- _To do_: For the records that follow, please set down exactly the lines between the one holding "Si 3.78 5.752 -0.94" and the one holding "Si 11.296 4.199 4.709", inclusive, and only those.

** Material provided follows **

Relaxed structures from a DFT study of these cases:
- interstitial Cl in ZrSi (Cmcm)
- off-center Cl on Zr's site in ZrSi (Cmcm)
- off-center Cl on Si's site in ZrSi (Cmcm)

They can include metastable forms and reference structures, such as a clean host or a free molecule. Learned potentials proposed many of the starting structures, and made any amorphous part.

A periodic cell (ClSi96Zr96), relaxed in r2SCAN:
193
Lattice="15.0778 0 0 -7.5389 9.945 -11.2806 -7.5389 9.945 11.2806" pbc="T T T"
Si 1.86 9.128 -10.306
Si 5.679 9.128 -10.306
Si -5.65 9.172 -10.336
Si -1.889 9.172 -10.336
Zr -3.769 8.502 -8.456
Si -5.648 10.719 -8.45
Si -1.891 10.719 -8.45
Zr -0.018 8.487 -8.444
Zr 3.769 8.492 -8.445
Zr 7.557 8.487 -8.444
Si 1.835 10.701 -8.41
Si 5.704 10.701 -8.41
Zr -1.88 6.416 -6.588
Zr 1.883 6.409 -6.587
Zr 5.656 6.409 -6.587
Zr 9.418 6.416 -6.588
Si -5.648 9.172 -6.57
Si -1.891 9.172 -6.57
Si 1.875 9.158 -6.563
Si 5.664 9.158 -6.563
Zr -7.525 11.389 -6.561
Zr -3.769 11.386 -6.569
Zr -0.014 11.389 -6.561
Zr 3.769 11.382 -6.564
Si 3.769 5.744 -4.714
Si -3.769 5.793 -4.738
Si 0.009 5.755 -4.714
Si 7.53 5.755 -4.714
Zr -3.769 8.515 -4.691
Zr -0.002 8.508 -4.694
Zr 3.769 8.502 -4.698
Zr 7.54 8.508 -4.694
Si -5.651 10.721 -4.688
Si -1.887 10.721 -4.688
Si 1.881 10.721 -4.693
Si 5.658 10.721 -4.693
Zr -9.424 13.473 -4.697
Zr -5.653 13.474 -4.69
Zr -1.885 13.474 -4.69
Zr 1.886 13.473 -4.697
Si -11.308 15.688 -4.699
Si -7.541 15.683 -4.697
Si -3.769 15.692 -4.693
Si 0.002 15.683 -4.697
Si 0.053 4.214 -2.852
Si 7.486 4.214 -2.852
Si 11.308 4.331 -2.905
Si 3.769 4.2 -2.831
Zr -1.866 6.429 -2.825
Zr 1.902 6.427 -2.833
Zr 5.637 6.427 -2.833
Zr 9.405 6.429 -2.825
Si -5.656 9.174 -2.814
Si -1.883 9.174 -2.814
Si 1.888 9.177 -2.819
Si 5.651 9.177 -2.819
Zr -7.54 11.389 -2.817
Zr -3.769 11.389 -2.815
Zr 0.001 11.389 -2.817
Zr 3.769 11.391 -2.821
Si -7.543 14.136 -2.818
Si -3.769 14.141 -2.812
Si 0.004 14.136 -2.818
Si 3.769 14.143 -2.82
Zr -5.66 16.343 -2.821
Zr -1.879 16.343 -2.821
Zr -9.427 16.356 -2.822
Zr 1.888 16.356 -2.822
Cl 11.308 2.463 -0.94
Zr 1.9 3.538 -0.94
Zr 5.638 3.538 -0.94
Zr -1.69 3.606 -0.94
Zr 9.229 3.606 -0.94
Si 3.769 5.749 -0.94
Si -3.769 5.777 -0.94
Si 0.047 5.787 -0.94
Si 7.492 5.787 -0.94
Zr -3.769 8.508 -0.94
Zr 0.008 8.514 -0.94
Zr 3.769 8.506 -0.94
Zr 7.531 8.514 -0.94
Si -5.655 10.724 -0.94
Si -1.884 10.724 -0.94
Si 1.888 10.725 -0.94
Si 5.651 10.725 -0.94
Zr -9.427 13.473 -0.94
Zr -5.656 13.474 -0.94
Zr -1.883 13.474 -0.94
Zr 1.888 13.473 -0.94
Si -11.308 15.691 -0.94
Si -7.544 15.678 -0.94
Si -3.769 15.698 -0.94
Si 0.005 15.678 -0.94
Zr -11.308 18.448 -0.94
Zr -7.561 18.421 -0.94
Zr 0.023 18.421 -0.94
Zr -3.769 18.457 -0.94
Zr 3.769 1.443 0.947
Zr -1.866 6.429 0.945
Zr 9.405 6.429 0.945
Si -5.656 9.174 0.934
Si -1.883 9.174 0.934
Si 1.888 9.177 0.939
Si 5.651 9.177 0.939
Zr -7.54 11.389 0.937
Zr -3.769 11.389 0.935
Zr 0.001 11.389 0.937
Zr 3.769 11.391 0.941
Si -7.543 14.136 0.938
Si -3.769 14.141 0.932
Si 0.004 14.136 0.938
Si 3.769 14.143 0.939
Zr -5.66 16.343 0.941
Zr -1.879 16.343 0.941
Zr -9.427 16.356 0.941
Zr 1.888 16.356 0.941
Zr 0.007 1.44 0.951
Zr 7.532 1.44 0.951
Si 0.053 4.214 0.972
Si 3.769 4.2 0.951
Si 7.486 4.214 0.972
Si 11.308 4.331 1.025
Zr 1.902 6.427 0.952
Zr 5.637 6.427 0.952
Zr 11.308 1.346 1.159
Zr -1.874 3.528 2.83
Zr 1.896 3.526 2.84
Zr 5.642 3.526 2.84
Zr 9.413 3.528 2.83
Si 3.769 5.744 2.834
Si 0.009 5.755 2.834
Si 7.53 5.755 2.834
Zr -3.769 8.515 2.811
Zr -0.002 8.508 2.814
Zr 3.769 8.502 2.818
Zr 7.54 8.508 2.814
Si -5.651 10.721 2.808
Si -1.887 10.721 2.808
Si 1.881 10.721 2.813
Si 5.658 10.721 2.813
Zr -9.424 13.473 2.817
Zr -5.653 13.474 2.81
Zr -1.885 13.474 2.81
Zr 1.886 13.473 2.817
Si -11.308 15.688 2.819
Si -7.541 15.683 2.816
Si -3.769 15.692 2.813
Si 0.002 15.683 2.816
Si -3.769 5.793 2.857
Si 0.004 4.194 4.71
Si 3.769 4.197 4.718
Si 7.535 4.194 4.71
Si 11.308 4.199 4.704
Zr -1.88 6.416 4.708
Zr 1.883 6.409 4.707
Zr 5.656 6.409 4.707
Zr 9.418 6.416 4.708
Si -5.648 9.172 4.69
Si -1.891 9.172 4.69
Si 1.875 9.158 4.683
Si 5.664 9.158 4.683
Zr -7.525 11.389 4.681
Zr -3.769 11.386 4.689
Zr -0.014 11.389 4.681
Zr 3.769 11.382 4.684
Si -7.535 14.139 4.691
Si -3.769 14.142 4.682
Si -0.004 14.139 4.691
Si 3.769 14.144 4.696
Si 1.835 10.701 6.53
Si 5.704 10.701 6.53
Zr -3.769 8.502 6.576
Zr -0.018 8.487 6.564
Zr 3.769 8.492 6.565
Zr 7.557 8.487 6.564
Si -5.648 10.719 6.57
Si -1.891 10.719 6.57
Zr -9.413 13.473 6.57
Zr -5.642 13.471 6.561
Zr -1.896 13.471 6.561
Zr 1.874 13.473 6.57
Zr 3.769 11.291 8.241
Si 1.86 9.128 8.426
Si 5.679 9.128 8.426
Zr -7.532 11.385 8.449
Zr -0.007 11.385 8.449
Si -5.65 9.172 8.456
Si -1.889 9.172 8.456
Zr -3.769 11.388 8.453
Si 1.788 10.565 10.341
Si 5.751 10.565 10.341
Si -5.649 10.722 10.341
Si -1.89 10.722 10.341

A periodic cell (ClSi96Zr95), relaxed in r2SCAN:
192
Lattice="15.0778 0 0 -7.5389 9.945 -11.2806 -7.5389 9.945 11.2806" pbc="T T T"
Si 5.654 9.093 -10.262
Si -5.66 9.187 -10.344
Si -1.885 9.177 -10.34
Si 1.891 9.187 -10.344
Zr -3.771 8.505 -8.462
Zr 0.002 8.505 -8.462
Zr 3.76 8.51 -8.452
Zr 7.548 8.51 -8.452
Si -5.658 10.73 -8.461
Si -1.885 10.72 -8.457
Si 1.889 10.73 -8.461
Si 5.654 10.746 -8.456
Zr -1.885 6.41 -6.574
Zr 1.887 6.419 -6.585
Zr 5.654 6.419 -6.582
Zr 9.421 6.419 -6.585
Si -5.648 9.175 -6.577
Si -1.885 9.165 -6.579
Si 1.879 9.175 -6.577
Si 5.654 9.18 -6.581
Zr -7.536 11.391 -6.579
Zr -3.771 11.387 -6.581
Zr 0.001 11.387 -6.581
Zr 3.767 11.391 -6.579
Si -3.785 5.743 -4.698
Si 0.016 5.743 -4.698
Si 3.77 5.752 -4.706
Si 7.538 5.752 -4.706
Zr -3.769 8.497 -4.698
Zr 0 8.497 -4.698
Zr 3.771 8.508 -4.702
Zr 7.537 8.508 -4.702
Si -5.653 10.718 -4.696
Si -1.885 10.711 -4.697
Si 1.883 10.718 -4.696
Si 5.654 10.725 -4.7
Zr -9.424 13.48 -4.696
Zr -5.653 13.474 -4.696
Zr -1.885 13.472 -4.696
Zr 1.883 13.474 -4.696
Si -11.308 15.696 -4.7
Si -7.539 15.696 -4.7
Si -3.772 15.69 -4.7
Si 0.003 15.69 -4.7
Si -0.013 4.204 -2.815
Si 3.781 4.205 -2.829
Si 7.528 4.205 -2.829
Si 11.322 4.204 -2.815
Zr -1.885 6.391 -2.822
Zr 1.899 6.417 -2.817
Zr 5.654 6.424 -2.826
Zr 9.409 6.417 -2.817
Si -5.656 9.168 -2.82
Si -1.885 9.15 -2.816
Si 1.887 9.168 -2.82
Si 5.654 9.177 -2.821
Zr -7.538 11.392 -2.82
Zr -3.767 11.377 -2.819
Zr -0.003 11.377 -2.819
Zr 3.768 11.392 -2.82
Si -7.538 14.147 -2.819
Si -3.773 14.129 -2.82
Si 0.004 14.129 -2.82
Si 3.769 14.147 -2.819
Zr -1.885 16.318 -2.822
Zr -9.424 16.365 -2.82
Zr -5.654 16.361 -2.819
Zr 1.884 16.361 -2.819
Cl -1.885 2.617 -0.94
Zr 5.654 3.539 -0.94
Zr 1.939 3.551 -0.94
Zr 9.369 3.551 -0.94
Si -3.769 5.724 -0.94
Si -0.001 5.724 -0.94
Si 3.78 5.752 -0.94
Si 7.529 5.752 -0.94
Zr -3.781 8.492 -0.94
Zr 0.011 8.492 -0.94
Zr 3.774 8.507 -0.94
Zr 7.534 8.507 -0.94
Si -5.654 10.715 -0.94
Si -1.885 10.702 -0.94
Si 1.885 10.715 -0.94
Si 5.654 10.725 -0.94
Zr -9.424 13.479 -0.94
Zr -5.657 13.47 -0.94
Zr -1.885 13.458 -0.94
Zr 1.887 13.47 -0.94
Si -11.308 15.697 -0.94
Si -7.539 15.697 -0.94
Si -3.77 15.664 -0.94
Si 0 15.664 -0.94
Zr -3.78 18.402 -0.94
Zr 0.01 18.402 -0.94
Zr -11.309 18.455 -0.94
Zr -7.538 18.455 -0.94
Zr -0.039 1.447 0.921
Zr 3.771 1.449 0.942
Zr 7.538 1.449 0.942
Zr 11.347 1.447 0.921
Si -0.013 4.204 0.935
Si 3.781 4.205 0.949
Si 7.528 4.205 0.949
Si 11.322 4.204 0.935
Zr -1.885 6.391 0.942
Zr 1.899 6.417 0.937
Zr 5.654 6.424 0.946
Zr 9.409 6.417 0.937
Si -5.656 9.168 0.94
Si -1.885 9.15 0.935
Si 1.887 9.168 0.94
Si 5.654 9.177 0.941
Zr -7.538 11.392 0.94
Zr -3.767 11.377 0.939
Zr -0.003 11.377 0.939
Zr 3.768 11.392 0.94
Si -7.538 14.147 0.939
Si -3.773 14.129 0.94
Si 0.004 14.129 0.94
Si 3.769 14.147 0.939
Zr -1.885 16.318 0.942
Zr -9.424 16.365 0.94
Zr -5.654 16.361 0.939
Zr 1.884 16.361 0.939
Zr 1.895 3.535 2.831
Zr 5.654 3.533 2.827
Zr 9.413 3.535 2.831
Si -3.785 5.743 2.817
Si 0.016 5.743 2.817
Si 3.77 5.752 2.826
Si 7.538 5.752 2.826
Zr -3.769 8.497 2.818
Zr 0 8.497 2.818
Zr 3.771 8.508 2.822
Zr 7.537 8.508 2.822
Si -5.653 10.718 2.816
Si -1.885 10.711 2.817
Si 1.883 10.718 2.816
Si 5.654 10.725 2.82
Zr -9.424 13.48 2.816
Zr -5.653 13.474 2.816
Zr -1.885 13.472 2.816
Zr 1.883 13.474 2.816
Si -11.308 15.696 2.819
Si -7.539 15.696 2.819
Si -3.772 15.69 2.82
Si 0.003 15.69 2.82
Zr -1.885 3.551 2.856
Si 0.012 4.199 4.709
Si 3.772 4.197 4.706
Si 7.536 4.197 4.706
Si 11.296 4.199 4.709
Zr -1.885 6.41 4.694
Zr 1.887 6.419 4.704
Zr 5.654 6.419 4.702
Zr 9.421 6.419 4.704
Si -5.648 9.175 4.697
Si -1.885 9.165 4.699
Si 1.879 9.175 4.697
Si 5.654 9.18 4.701
Zr -7.536 11.391 4.699
Zr -3.771 11.387 4.701
Zr 0.001 11.387 4.701
Zr 3.767 11.391 4.699
Si -7.527 14.144 4.691
Si -3.767 14.142 4.695
Si -0.003 14.142 4.695
Si 3.758 14.144 4.691
Zr -9.424 13.496 6.544
Zr -3.771 8.505 6.582
Zr 0.002 8.505 6.582
Zr 3.76 8.51 6.572
Zr 7.548 8.51 6.572
Si -5.658 10.73 6.58
Si -1.885 10.72 6.577
Si 1.889 10.73 6.58
Si 5.654 10.746 6.576
Zr -5.644 13.48 6.569
Zr -1.885 13.478 6.573
Zr 1.874 13.48 6.569
Si 5.654 9.093 8.382
Si -5.66 9.187 8.464
Si -1.885 9.177 8.46
Si 1.891 9.187 8.464
Zr -7.578 11.392 8.48
Zr -3.768 11.394 8.458
Zr -0.001 11.394 8.458
Zr 3.808 11.392 8.48
Si 5.654 10.286 10.341
Si -5.655 10.748 10.341
Si -1.885 10.724 10.341
Si 1.885 10.748 10.341

A periodic cell (ClSi95Zr96), relaxed in r2SCAN:
192
Lattice="15.0778 0 0 -7.5389 9.945 -11.2806 -7.5389 9.945 11.2806" pbc="T T T"
Si 5.654 9.114 -10.34
Si -5.664 9.165 -10.338
Si -1.885 9.169 -10.346
Si 1.895 9.165 -10.338
Zr -3.771 8.503 -8.464
Zr 0.002 8.503 -8.464
Si -5.653 10.714 -8.46
Si -1.885 10.717 -8.467
Si 1.884 10.714 -8.46
Si 5.654 10.697 -8.477
Zr 3.769 8.489 -8.448
Zr 7.539 8.489 -8.448
Zr -1.885 6.417 -6.583
Zr 1.886 6.413 -6.581
Zr 5.654 6.41 -6.58
Zr 9.423 6.413 -6.581
Si -5.654 9.167 -6.58
Si -1.885 9.168 -6.584
Si 1.885 9.167 -6.58
Si 5.654 9.163 -6.573
Zr -7.544 11.384 -6.592
Zr -3.77 11.384 -6.585
Zr 0.001 11.384 -6.585
Zr 3.774 11.384 -6.592
Si 3.772 5.743 -4.703
Si 7.536 5.743 -4.703
Si -3.77 5.755 -4.704
Si 0.001 5.755 -4.704
Zr -3.771 8.509 -4.703
Zr 0.002 8.509 -4.703
Zr 3.769 8.5 -4.699
Zr 7.539 8.5 -4.699
Si -5.658 10.719 -4.704
Si -1.885 10.72 -4.704
Si 1.889 10.719 -4.704
Si 5.654 10.717 -4.703
Zr -9.424 13.474 -4.702
Zr -5.657 13.472 -4.704
Zr -1.885 13.468 -4.706
Zr 1.888 13.472 -4.704
Si -11.309 15.692 -4.7
Si -7.538 15.692 -4.7
Si -3.771 15.681 -4.704
Si 0.002 15.681 -4.704
Si 0.011 4.22 -2.826
Si 3.77 4.198 -2.821
Si 7.538 4.198 -2.821
Si 11.297 4.22 -2.826
Zr -1.885 6.449 -2.828
Zr 1.897 6.427 -2.831
Zr 5.654 6.416 -2.821
Zr 9.412 6.427 -2.831
Si -5.657 9.176 -2.822
Si -1.885 9.184 -2.821
Si 1.888 9.176 -2.822
Si 5.654 9.171 -2.82
Zr -7.542 11.388 -2.824
Zr -3.772 11.387 -2.824
Zr 0.003 11.387 -2.824
Zr 3.772 11.388 -2.824
Si -7.54 14.142 -2.821
Si -3.773 14.131 -2.822
Si 0.003 14.131 -2.822
Si 3.77 14.142 -2.821
Zr -1.885 16.319 -2.828
Zr -9.424 16.36 -2.818
Zr -5.649 16.355 -2.818
Zr 1.879 16.355 -2.818
Cl 13.193 1.462 -0.94
Zr 1.887 3.542 -0.94
Zr 5.654 3.532 -0.94
Zr 9.421 3.542 -0.94
Zr -1.885 3.818 -0.94
Si -3.805 5.812 -0.94
Si 0.036 5.812 -0.94
Si 3.771 5.75 -0.94
Si 7.537 5.75 -0.94
Zr -3.774 8.53 -0.94
Zr 0.004 8.53 -0.94
Zr 3.771 8.506 -0.94
Zr 7.537 8.506 -0.94
Si -5.659 10.724 -0.94
Si -1.885 10.727 -0.94
Si 1.889 10.724 -0.94
Si 5.654 10.721 -0.94
Zr -9.424 13.475 -0.94
Zr -5.659 13.472 -0.94
Zr -1.885 13.46 -0.94
Zr 1.89 13.472 -0.94
Si -11.31 15.692 -0.94
Si -7.537 15.692 -0.94
Si -3.765 15.671 -0.94
Si -0.005 15.671 -0.94
Zr -11.32 18.449 -0.94
Zr -7.528 18.449 -0.94
Zr -3.772 18.393 -0.94
Zr 0.003 18.393 -0.94
Zr -0.019 1.44 0.939
Zr 3.755 1.442 0.933
Zr 7.553 1.442 0.933
Zr 11.327 1.44 0.939
Si 0.011 4.22 0.946
Si 3.77 4.198 0.941
Si 7.538 4.198 0.941
Si 11.297 4.22 0.946
Zr -1.885 6.449 0.948
Zr 5.654 6.416 0.941
Si -5.657 9.176 0.942
Si -1.885 9.184 0.941
Si 1.888 9.176 0.942
Si 5.654 9.171 0.94
Zr -7.542 11.388 0.944
Zr -3.772 11.387 0.944
Zr 0.003 11.387 0.944
Zr 3.772 11.388 0.944
Si -7.54 14.142 0.941
Si -3.773 14.131 0.942
Si 0.003 14.131 0.942
Si 3.77 14.142 0.941
Zr -1.885 16.319 0.948
Zr -9.424 16.36 0.938
Zr -5.649 16.355 0.938
Zr 1.879 16.355 0.938
Zr 1.897 6.427 0.951
Zr 9.412 6.427 0.951
Zr -1.885 3.529 2.82
Zr 1.879 3.524 2.817
Zr 5.654 3.523 2.817
Zr 9.43 3.524 2.817
Si 3.772 5.743 2.823
Si 7.536 5.743 2.823
Si -3.77 5.755 2.824
Si 0.001 5.755 2.824
Zr -3.771 8.509 2.823
Zr 0.002 8.509 2.823
Zr 3.769 8.5 2.818
Zr 7.539 8.5 2.818
Si -5.658 10.719 2.824
Si -1.885 10.72 2.824
Si 1.889 10.719 2.824
Si 5.654 10.717 2.822
Zr -9.424 13.474 2.822
Zr -5.657 13.472 2.824
Zr -1.885 13.468 2.826
Zr 1.888 13.472 2.824
Si -11.309 15.692 2.819
Si -7.538 15.692 2.819
Si -3.771 15.681 2.824
Si 0.002 15.681 2.824
Si -0.002 4.198 4.7
Si 3.767 4.191 4.698
Si 7.541 4.191 4.698
Si 11.31 4.198 4.7
Zr -1.885 6.417 4.703
Zr 1.886 6.413 4.701
Zr 5.654 6.41 4.7
Zr 9.423 6.413 4.701
Si -5.654 9.167 4.7
Si -1.885 9.168 4.704
Si 1.885 9.167 4.7
Si 5.654 9.163 4.692
Zr -7.544 11.384 4.712
Zr -3.77 11.384 4.705
Zr 0.001 11.384 4.705
Zr 3.774 11.384 4.712
Si -7.541 14.143 4.701
Si -3.771 14.136 4.703
Si 0.002 14.136 4.703
Si 3.771 14.143 4.701
Zr -3.771 8.503 6.584
Zr 0.002 8.503 6.584
Zr 3.769 8.489 6.568
Zr 7.539 8.489 6.568
Si -5.653 10.714 6.58
Si -1.885 10.717 6.587
Si 1.884 10.714 6.58
Si 5.654 10.697 6.597
Zr -9.424 13.474 6.58
Zr -5.66 13.469 6.584
Zr -1.885 13.468 6.584
Zr 1.891 13.469 6.584
Si 5.654 9.114 8.46
Si -5.664 9.165 8.458
Si -1.885 9.169 8.465
Si 1.895 9.165 8.458
Zr -7.558 11.385 8.461
Zr -3.784 11.387 8.467
Zr 0.014 11.387 8.467
Zr 3.788 11.385 8.461
Si -5.69 10.719 10.341
Si -1.885 10.721 10.341
Si 1.92 10.719 10.341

** End of Material provided **

- _Task result_:
Si 3.78 5.752 -0.94
Si 7.529 5.752 -0.94
Zr -3.781 8.492 -0.94
Zr 0.011 8.492 -0.94
Zr 3.774 8.507 -0.94
Zr 7.534 8.507 -0.94
Si -5.654 10.715 -0.94
Si -1.885 10.702 -0.94
Si 1.885 10.715 -0.94
Si 5.654 10.725 -0.94
Zr -9.424 13.479 -0.94
Zr -5.657 13.47 -0.94
Zr -1.885 13.458 -0.94
Zr 1.887 13.47 -0.94
Si -11.308 15.697 -0.94
Si -7.539 15.697 -0.94
Si -3.77 15.664 -0.94
Si 0 15.664 -0.94
Zr -3.78 18.402 -0.94
Zr 0.01 18.402 -0.94
Zr -11.309 18.455 -0.94
Zr -7.538 18.455 -0.94
Zr -0.039 1.447 0.921
Zr 3.771 1.449 0.942
Zr 7.538 1.449 0.942
Zr 11.347 1.447 0.921
Si -0.013 4.204 0.935
Si 3.781 4.205 0.949
Si 7.528 4.205 0.949
Si 11.322 4.204 0.935
Zr -1.885 6.391 0.942
Zr 1.899 6.417 0.937
Zr 5.654 6.424 0.946
Zr 9.409 6.417 0.937
Si -5.656 9.168 0.94
Si -1.885 9.15 0.935
Si 1.887 9.168 0.94
Si 5.654 9.177 0.941
Zr -7.538 11.392 0.94
Zr -3.767 11.377 0.939
Zr -0.003 11.377 0.939
Zr 3.768 11.392 0.94
Si -7.538 14.147 0.939
Si -3.773 14.129 0.94
Si 0.004 14.129 0.94
Si 3.769 14.147 0.939
Zr -1.885 16.318 0.942
Zr -9.424 16.365 0.94
Zr -5.654 16.361 0.939
Zr 1.884 16.361 0.939
Zr 1.895 3.535 2.831
Zr 5.654 3.533 2.827
Zr 9.413 3.535 2.831
Si -3.785 5.743 2.817
Si 0.016 5.743 2.817
Si 3.77 5.752 2.826
Si 7.538 5.752 2.826
Zr -3.769 8.497 2.818
Zr 0 8.497 2.818
Zr 3.771 8.508 2.822
Zr 7.537 8.508 2.822
Si -5.653 10.718 2.816
Si -1.885 10.711 2.817
Si 1.883 10.718 2.816
Si 5.654 10.725 2.82
Zr -9.424 13.48 2.816
Zr -5.653 13.474 2.816
Zr -1.885 13.472 2.816
Zr 1.883 13.474 2.816
Si -11.308 15.696 2.819
Si -7.539 15.696 2.819
Si -3.772 15.69 2.82
Si 0.003 15.69 2.82
Zr -1.885 3.551 2.856
Si 0.012 4.199 4.709
Si 3.772 4.197 4.706
Si 7.536 4.197 4.706
Si 11.296 4.199 4.709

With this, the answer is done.